WORK ORDER:
Up to the line containing "d_slab = 4.1", nothing is kept; from that line through the end of the data below, output every line exactly.

PROVIDED MATERIAL:
HSE06 with spin–orbit coupling run on monoclinic gallium sesquisulfide, negative charge carriers (e⁻) finished: thermoelectric power at 900 K and a carrier density of 1e+18 cm⁻³ = -490 uV/K, thermoelectric power at 900 K and a carrier density of 1e+19 cm⁻³ = -297 uV/K, thermoelectric power at 900 K and a carrier density of 1e+20 cm⁻³ = -142 uV/K
r²SCAN+rVV10 run on rock salt rubidium bromide (#225) finished: heat capacity per unit mass at constant volume and 298 K = 0.298 J/g·K
r²SCAN run on Y2CS (R-3m) finished: convex hull distance ΔE_hull = 0.0 meV/atom, E_coh = 6.24 eV per atom, density = 4.83 g/cc
r²SCAN+U and HSE06 run on CuMnF6 (#148) finished: highest infrared-active longitudinal optical mode frequency = 715 cm-1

{"compound": "Ir3Zn", "space_group": "I4/mmm", "method": "r2SCAN+SOC", "cell volume per atom [Å^3/atom]": 14}
{"compound": "Hf2Pd3Ag", "space_group": "P4mm, #99", "method": "HSEsol+SOC", "cell volume per atom [Å^3/atom]": 17}
{"compound": "HgTl2PbBr4", "space_group": "C2/m, #12", "method": "LDA", "directionally averaged hole effective mass (harmonic mean) [m₀]": 0.522}
{"compound": "InAl7N5AsP2", "space_group": "Pm, #6", "method": "MACE-MPA-0 (machine-learned potential)", "longitudinal sound speed in the polycrystalline material [km/s]": 7.266, "vt (polycrystal) [km/s]": 3.696, "Debye temperature (elastic) [K]": 503.3}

Compound  Space group  System  Functional  Remark  γ_surf [J/m2]
Mn2Fe2Co(11-20) surface  R3m  d_slab = 7.3 Å  GGA-PBEsol  doubtful  3.2
MgZn4Se4Te(010) surface  Imm2  d_slab = 4.1 Å  LDA  doubtful: it includes the strain energy of another functional's geometry  0.5
HfV2B6(10-10) surface  P6/mmm  d_slab = 13.7 Å  GGA-PBEsol  -  3.7
CaZnP  C2/m  (001) surface, 12.5 Å film  PBEsol+D3(BJ)  doubtful: it includes the strain energy of another functional's geometry  0.8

RESULT:
MgZn4Se4Te(010) surface  Imm2  d_slab = 4.1 Å  LDA  doubtful: it includes the strain energy of another functional's geometry  0.5
HfV2B6(10-10) surface  P6/mmm  d_slab = 13.7 Å  GGA-PBEsol  -  3.7
CaZnP  C2/m  (001) surface, 12.5 Å film  PBEsol+D3(BJ)  doubtful: it includes the strain energy of another functional's geometry  0.8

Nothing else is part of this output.